> _What needs to be done_
Go through the entries one line at a time, and gather every line that has the word "structures".

> _Provided data_

Relaxed structures from a DFT study of C on Si's site near the interface of SiO2 on the polar faces of 4H-SiC

They can include metastable forms and reference structures, such as a clean host or a free molecule. Learned potentials proposed many of the starting structures, and made any amorphous part.

A periodic cell (C183H16O126Si239), relaxed in HSE06:
564
Lattice="10.6704 11.089 0 -11.524 11.089 0 -0.8096 0.6209 25.9901" pbc="T T T"
C 4.058 4.631 0.523
C 3.628 15.724 0.52
C 3.168 7.624 0.646
C 0.969 5.297 0.743
C -4.946 6.863 0.722
C 6.158 6.863 0.728
C -2.826 9.031 0.718
C 8.271 9.032 0.718
C -3.561 12.136 0.749
C -6.59 12.721 0.666
C 4.509 12.722 0.665
C 2.734 18.717 0.651
C 1.885 2.374 0.793
C -1.084 3.045 0.821
C -1.914 6.066 0.824
C 0.182 8.289 0.822
C -5.794 9.817 0.798
C 5.312 9.818 0.809
C -8.783 10.561 0.785
C 2.319 10.562 0.781
C -0.673 11.204 0.786
C 10.423 11.203 0.786
C 7.537 12.133 0.76
C 1.458 13.472 0.781
C -1.51 14.142 0.81
C -4.492 14.979 0.797
C 6.604 14.978 0.796
C 0.539 16.394 0.752
C -2.341 17.159 0.83
C -0.246 19.377 0.821
Si 2.751 5.85 1.189
Si 3.2 13.987 1.249
Si 2.321 16.943 1.192
Si -4.065 10.327 1.287
Si 7.041 10.326 1.305
Si -7.898 13.983 1.254
Si -5.788 16.218 1.312
Si 5.306 16.218 1.309
Si 0.606 3.576 1.409
Si -2.362 4.317 1.41
Si -3.246 7.321 1.364
Si -6.226 8.087 1.35
Si 4.877 8.086 1.352
Si 1.894 8.819 1.361
Si -1.117 9.5 1.392
Si -7.065 11.043 1.379
Si 4.037 11.044 1.381
Si -10.07 11.743 1.414
Si 1.033 11.752 1.4
Si -4.928 13.264 1.368
Si 6.17 13.264 1.369
Si 0.178 14.671 1.407
Si -2.788 15.41 1.408
Si -3.666 18.415 1.376
Si 1.459 19.911 1.372
Si -1.544 20.588 1.382
Si -0.227 6.584 1.453
Si 9.205 12.445 1.53
Si -1.892 12.455 1.516
Si -0.659 17.68 1.468
C 2.75 5.842 3.138
C 2.32 16.934 3.139
C -3.226 7.318 3.246
C -6.228 8.075 3.232
C 4.878 8.072 3.232
C 1.905 8.806 3.246
C -4.066 10.313 3.203
C 7.05 10.31 3.226
C -7.905 13.983 3.179
C 3.194 13.988 3.175
C -5.794 16.202 3.212
C 5.298 16.2 3.207
C -1.526 20.61 3.248
C 0.618 3.606 3.283
C -2.363 4.351 3.28
C -0.223 6.571 3.304
C -1.1 9.522 3.271
C -7.066 11.035 3.255
C 4.041 11.036 3.258
C -10.065 11.743 3.296
C 1.042 11.76 3.277
C -1.923 12.478 3.348
C -4.931 13.24 3.251
C 6.168 13.238 3.251
C 0.189 14.704 3.282
C -2.789 15.449 3.277
C -0.658 17.675 3.324
C -3.638 18.417 3.264
C 1.462 19.9 3.264
C 9.175 12.46 3.368
Si 2.341 4.124 3.834
Si 4.448 6.341 3.834
Si -4.512 8.572 3.844
Si 1.914 15.216 3.833
Si 4.018 17.431 3.833
Si 0.209 1.893 3.942
Si -0.654 4.842 3.904
Si -3.662 5.591 3.863
Si 1.496 7.072 3.861
Si -1.519 7.804 3.897
Si 6.591 8.572 3.854
Si -7.504 9.31 3.878
Si 3.607 9.308 3.876
Si 0.617 10.028 3.89
Si 8.757 10.72 3.945
Si -2.374 10.751 3.909
Si -5.357 11.517 3.871
Si 5.755 11.515 3.875
Si -8.347 12.26 3.871
Si 2.762 12.268 3.867
Si -0.217 12.989 3.933
Si -3.227 13.725 3.9
Si 7.873 13.711 3.904
Si -6.215 14.475 3.854
Si 4.883 14.474 3.853
Si -1.084 15.944 3.906
Si -4.081 16.691 3.866
Si 1.068 18.162 3.869
Si -1.935 18.936 3.934
Si 0.148 21.102 3.925
C 2.343 4.125 5.741
C 4.453 6.344 5.734
C -4.522 8.566 5.741
C 6.586 8.565 5.746
C 1.918 15.215 5.74
C 4.024 17.431 5.734
C 0.201 1.901 5.808
C -0.655 4.847 5.778
C -3.654 5.584 5.752
C 1.492 7.074 5.754
C -1.519 7.808 5.777
C -7.533 9.312 5.767
C 3.609 9.304 5.767
C 0.619 10.034 5.781
C -2.378 10.757 5.786
C -5.363 11.505 5.761
C 5.783 11.493 5.762
C -8.368 12.238 5.768
C 2.77 12.259 5.767
C -0.226 12.999 5.804
C -3.228 13.728 5.778
C 7.883 13.682 5.779
C -6.213 14.471 5.751
C 4.89 14.465 5.75
C -1.091 15.979 5.78
C -4.059 16.714 5.753
C 1.069 18.16 5.758
C -1.89 19.101 5.847
C 8.877 10.609 5.855
C -0.009 21.059 5.851
Si 0.641 3.629 6.387
Si -2.364 4.342 6.376
Si 2.763 5.843 6.387
Si -0.219 6.579 6.374
Si -3.24 7.324 6.364
Si -6.235 8.07 6.373
Si 4.885 8.067 6.376
Si 1.907 8.801 6.393
Si -1.09 9.533 6.403
Si -4.088 10.277 6.4
Si 7.067 10.253 6.406
Si -7.072 11.024 6.395
Si 4.057 11.021 6.394
Si -10.088 11.726 6.415
Si 1.059 11.763 6.407
Si 9.179 12.434 6.396
Si -1.946 12.488 6.389
Si -4.94 13.226 6.381
Si 6.167 13.218 6.382
Si -7.921 13.972 6.391
Si 3.189 13.981 6.391
Si 0.209 14.738 6.385
Si -2.796 15.461 6.377
Si -5.787 16.211 6.363
Si 5.302 16.197 6.364
Si 2.335 16.933 6.388
Si -0.647 17.724 6.381
Si -3.631 18.464 6.372
Si 1.423 19.888 6.4
C -1.516 20.621 6.407
C -1.513 20.624 8.064
C -0.212 6.583 8.247
C -3.238 7.333 8.237
C -5.796 16.203 8.242
C 5.299 16.201 8.243
C -0.638 17.672 8.245
C -3.663 18.422 8.236
C 0.646 3.63 8.259
C -2.366 4.354 8.25
C 2.759 5.843 8.281
C -6.216 8.066 8.265
C 4.885 8.065 8.266
C -9.191 8.798 8.278
C 1.907 8.799 8.281
C -1.087 9.537 8.284
C -4.085 10.281 8.288
C 7.014 10.28 8.286
C -7.064 11.022 8.287
C 4.039 11.021 8.287
C -10.045 11.76 8.292
C 1.054 11.762 8.293
C -1.947 12.481 8.258
C 9.15 12.48 8.257
C -4.944 13.215 8.26
C 6.154 13.215 8.26
C -7.912 13.973 8.285
C 3.188 13.975 8.287
C 0.217 14.722 8.259
C -2.793 15.447 8.251
C 2.333 16.931 8.281
Si -1.055 3.104 8.846
Si -1.936 6.115 8.821
Si -1.483 14.196 8.848
Si -4.533 14.947 8.833
Si 6.564 14.946 8.834
Si -2.361 17.205 8.818
Si -0.244 19.405 8.845
Si -3.207 20.141 8.848
Si 1.053 5.347 8.911
Si -4.936 6.833 8.886
Si -7.912 7.566 8.914
Si 3.188 7.567 8.916
Si 0.198 8.302 8.901
Si -2.802 9.046 8.902
Si -5.79 9.785 8.921
Si 5.311 9.783 8.919
Si -8.766 10.523 8.91
Si 2.334 10.524 8.914
Si -0.664 11.268 8.908
Si -3.65 12.008 8.916
Si 7.449 12.007 8.91
Si -6.642 12.741 8.939
Si 4.457 12.741 8.94
Si -9.616 13.49 8.922
Si 1.483 13.493 8.923
Si -7.49 15.697 8.914
Si 3.607 15.698 8.918
Si 0.627 16.439 8.909
Si -5.36 17.923 8.885
Si -1.095 22.335 8.853
C -1.043 3.091 10.703
C -1.935 6.12 10.667
C -1.47 14.182 10.705
C -4.542 14.936 10.681
C 6.556 14.937 10.681
C -2.362 17.207 10.661
C -0.245 19.397 10.748
C 1.051 5.342 10.816
C -4.934 6.831 10.78
C -7.907 7.568 10.815
C 3.193 7.568 10.818
C 0.194 8.295 10.788
C -2.802 9.045 10.794
C -5.789 9.784 10.822
C 5.311 9.783 10.819
C -8.768 10.525 10.794
C 2.329 10.525 10.8
C -11.768 11.258 10.757
C -0.668 11.275 10.796
C -3.646 12.012 10.823
C 7.45 12.013 10.814
C -9.617 13.498 10.823
C 1.481 13.501 10.827
C -7.486 15.698 10.818
C 3.611 15.698 10.821
C 0.625 16.434 10.813
C -5.357 17.921 10.777
C -3.212 20.139 10.755
C -6.644 12.739 10.865
C 4.453 12.74 10.865
Si -2.364 4.353 11.084
Si -2.792 15.443 11.083
Si -1.508 1.418 11.431
Si -5.326 5.093 11.383
Si 2.764 5.843 11.449
Si -0.259 6.561 11.392
Si -3.216 7.298 11.383
Si -9.208 8.801 11.396
Si 1.897 8.8 11.415
Si -1.084 9.543 11.391
Si -4.078 10.28 11.436
Si 7.027 10.279 11.417
Si -10.057 11.76 11.386
Si 1.046 11.766 11.404
Si -4.919 13.254 11.447
Si 6.179 13.254 11.444
Si -5.752 16.183 11.382
Si 2.337 16.933 11.448
Si -0.687 17.657 11.373
Si -3.637 18.393 11.364
Si -1.511 20.632 11.376
Si 0.603 3.621 11.451
Si -6.199 8.061 11.458
Si 4.901 8.061 11.458
Si -7.076 10.998 11.474
Si 4.024 10.998 11.476
Si -1.937 12.515 11.451
Si -7.925 13.99 11.495
Si 3.174 13.991 11.497
Si 0.176 14.713 11.452
C -2.357 4.338 12.806
C -2.786 15.427 12.805
C -10.054 11.765 13.244
C -1.508 20.646 13.243
C -5.28 5.08 13.261
C -0.287 6.53 13.291
C -3.198 7.267 13.276
C -9.225 8.794 13.272
C 1.877 8.796 13.288
C -1.082 9.558 13.259
C -4.079 10.28 13.323
C 7.023 10.277 13.307
C 1.049 11.767 13.259
C -5.707 16.171 13.259
C -0.712 17.625 13.274
C -3.622 18.362 13.259
C -1.513 1.448 13.408
C 0.563 3.625 13.401
C 2.783 5.858 13.352
C -6.18 8.055 13.397
C 4.919 8.055 13.397
C -7.08 10.979 13.395
C 4.02 10.979 13.398
C -1.942 12.542 13.425
C -4.904 13.268 13.376
C 6.195 13.266 13.373
C 0.136 14.717 13.402
C 2.356 16.948 13.35
C -7.944 14.011 13.454
C 3.155 14.011 13.458
Si -0.904 4.79 13.836
Si -3.459 5.434 13.783
Si -1.503 7.813 13.838
Si -1.331 15.886 13.829
Si -3.886 16.53 13.775
Si -1.929 18.904 13.824
Si -2.74 2.878 13.859
Si -6.543 6.297 13.912
Si 4.554 6.298 13.913
Si 1.42 7.071 13.888
Si 6.665 8.526 13.942
Si -10.483 10.045 13.864
Si 0.616 10.046 13.877
Si -2.37 10.775 13.923
Si 8.73 10.773 13.91
Si -8.368 12.235 13.947
Si -3.169 13.973 13.866
Si 0.991 18.161 13.879
Si 0.222 1.87 13.977
Si 2.244 4.196 14.035
Si -4.435 8.525 13.953
Si -7.547 9.213 14.019
Si 3.555 9.214 14.027
Si -5.357 11.519 13.959
Si 5.745 11.517 13.954
Si 2.734 12.236 13.957
Si -0.203 12.963 13.987
Si -6.177 14.505 13.952
Si 4.922 14.503 13.953
Si 1.818 15.286 14.035
C -2.376 4.401 15.122
C -2.804 15.506 15.119
H 1.26 7.142 15.335
H 0.826 18.234 15.326
O -6.305 6.161 15.54
O 4.792 6.162 15.541
O -1.56 7.942 15.467
O -10.432 10.21 15.509
O 0.667 10.214 15.521
O 8.737 10.509 15.539
O -1.983 19.031 15.454
O 0.419 1.651 15.636
O -4.106 8.56 15.582
O 6.994 8.559 15.571
O -7.783 8.936 15.636
O 3.325 8.938 15.645
O -2.364 10.511 15.553
O -5.464 11.537 15.575
O 5.646 11.533 15.571
O -8.582 12.114 15.575
O 2.523 12.114 15.586
O -0.001 12.746 15.646
O -6.013 14.72 15.581
O 5.087 14.719 15.582
O 1.987 4.485 15.651
O 1.56 15.574 15.65
Si -2.611 9.001 16.117
Si -3.034 20.089 16.106
H -2.393 4.439 16.207
Si -10.004 11.628 16.202
Si 1.099 11.631 16.212
H -2.82 15.55 16.204
Si -6.342 16.004 16.508
Si 4.755 16.003 16.508
H -0.711 1.763 17.078
Si 2.396 5.136 17.086
O 2.44 6.75 17.079
Si -8.03 8.247 17.099
Si 3.071 8.246 17.105
Si -5.312 11.842 17.139
Si 5.789 11.84 17.136
H -1.134 12.854 17.084
Si 1.969 16.225 17.085
O 2.011 17.839 17.076
O -4.083 12.867 17.325
O 7.02 12.863 17.324
O -7.648 15.66 17.392
O 3.448 15.66 17.392
O -4.832 5.279 17.643
O -5.259 16.366 17.643
O -2.348 8.943 17.684
O -6.647 12.553 17.736
O 4.455 12.555 17.73
O -2.772 20.029 17.673
O -6.574 8.196 17.785
O 4.524 8.192 17.794
O -9.882 11.488 17.803
O 1.217 11.49 17.812
O -1.083 1.552 17.942
O -5.039 10.41 17.857
O 6.057 10.408 17.855
O -1.516 12.631 17.942
O -9.028 9.095 18.05
O 2.071 9.095 18.054
O 1.507 4.595 18.323
O 1.08 15.683 18.322
Si -2.923 13.246 18.383
Si 8.176 13.248 18.383
O -2.389 3.781 18.508
O -2.811 14.867 18.505
Si -5.528 9.073 18.631
Si 5.571 9.073 18.634
O -2.155 6.48 18.709
O -2.581 17.568 18.702
Si -2.714 7.988 18.928
Si -9.624 10.32 18.925
Si 1.473 10.318 18.931
Si -3.137 19.076 18.921
O -4.325 8.074 19.031
O -4.747 19.165 19.03
Si -6.98 13.309 19.134
Si 4.12 13.309 19.129
Si -5.228 5.039 19.237
Si -5.654 16.128 19.237
O -8.539 13.699 19.272
O 2.56 13.7 19.27
O -6.05 14.576 19.404
O 5.049 14.576 19.401
Si -2.411 5.074 19.483
Si -2.835 16.162 19.479
Si 1.882 3.717 19.647
Si 1.456 14.806 19.646
H -6.278 5.937 19.707
O 0.069 10.018 19.659
H -6.702 17.027 19.709
O -0.358 21.113 19.655
O -3.351 12.551 19.78
O 7.749 12.552 19.78
O -6.236 9.558 19.985
O 4.865 9.559 19.989
O -3.888 5.231 20.124
O -8.586 10.662 20.142
O 2.512 10.658 20.148
O -4.311 16.318 20.122
O 0.526 3.015 20.183
O 0.1 14.103 20.182
O -2.476 19.685 20.247
O -2.056 8.597 20.256
O -6.567 12.256 20.277
O 4.531 12.254 20.271
O -1.323 4.849 20.649
O -1.747 15.94 20.644
Si -7.04 10.769 20.661
Si 4.058 10.77 20.662
Si -1.009 9.686 20.815
Si -1.434 20.776 20.811
O 2.434 4.659 20.875
O 2.006 15.75 20.873
Si -0.516 3.599 21.29
O -1.853 10.974 21.311
O 9.243 10.972 21.309
Si -2.851 12.252 21.28
Si 8.248 12.252 21.28
Si -0.943 14.688 21.288
O -1.55 2.455 21.737
O -1.979 13.546 21.735
O 1.059 6.696 21.772
O 0.628 17.786 21.772
O -0.246 9.005 22.072
O -0.671 20.097 22.068
Si 1.658 5.243 22.179
O -6.58 10.687 22.213
O 4.516 10.693 22.215
O -4.176 12.028 22.206
O 6.923 12.028 22.207
Si 1.228 16.333 22.177
O 0.414 4.216 22.486
O -0.014 15.305 22.484
Si 0.197 7.632 22.772
Si -0.231 18.724 22.771
Si -5.475 11.529 23.064
Si 5.624 11.532 23.065
O -1.118 6.785 23.233
O -1.549 17.882 23.236
O 2.537 5.488 23.516
O 2.106 16.579 23.515
O -6.304 12.653 23.847
O 4.8 12.661 23.847
O -2.267 4.46 24.147
O 1.149 7.922 24.055
O -2.69 15.557 24.14
O 0.72 19.015 24.054
O -1.339 2.036 24.346
O -6.028 5.999 24.333
O -7.169 8.189 24.301
O -4.426 8.249 24.313
O 3.936 8.188 24.3
O -4.932 10.652 24.295
O 6.162 10.651 24.296
O -1.766 13.125 24.345
O -7.398 14.789 24.252
O 3.695 14.791 24.253
O -6.45 17.086 24.339
O -4.85 19.338 24.313
O -8.719 10.122 24.366
O 2.381 10.119 24.362
O -2.387 10.382 24.366
O -11.1 11.251 24.363
O 0 11.253 24.362
O -8.9 12.676 24.398
O 2.204 12.673 24.391
O -2.817 21.472 24.369
Si -1.504 5.875 24.503
Si -1.933 16.973 24.507
Si -7.845 16.261 24.625
Si 3.249 16.264 24.623
Si -5.785 7.518 24.847
Si -8.664 8.568 24.791
Si 2.439 8.565 24.788
Si -7.443 13.291 24.771
Si 3.657 13.293 24.77
Si 5.318 7.517 24.85
Si -3.785 9.678 24.854
Si 7.309 9.679 24.855
Si -9.602 11.327 24.934
Si 1.5 11.326 24.929
Si -1.465 11.633 24.914
Si 9.63 11.633 24.916
Si -2.298 3.119 25.086
Si -2.726 14.215 25.077
O -0.098 5.661 25.323
O -0.529 16.768 25.33
O -2.539 6.766 25.383
O -4.076 13.235 25.365
O 7.026 13.223 25.374
O -2.971 17.859 25.388
H 0.99 2.994 25.689
H -0.646 8.864 25.718
H -6.634 10.448 25.696
H 4.484 10.453 25.707
H 0.564 14.103 25.678
H -5.272 15.588 25.693
H 5.826 15.587 25.692
H -1.064 19.941 25.718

> _Solved exercise_
Relaxed structures from a DFT study of C on Si's site near the interface of SiO2 on the polar faces of 4H-SiC
They can include metastable forms and reference structures, such as a clean host or a free molecule. Learned potentials proposed many of the starting structures, and made any amorphous part.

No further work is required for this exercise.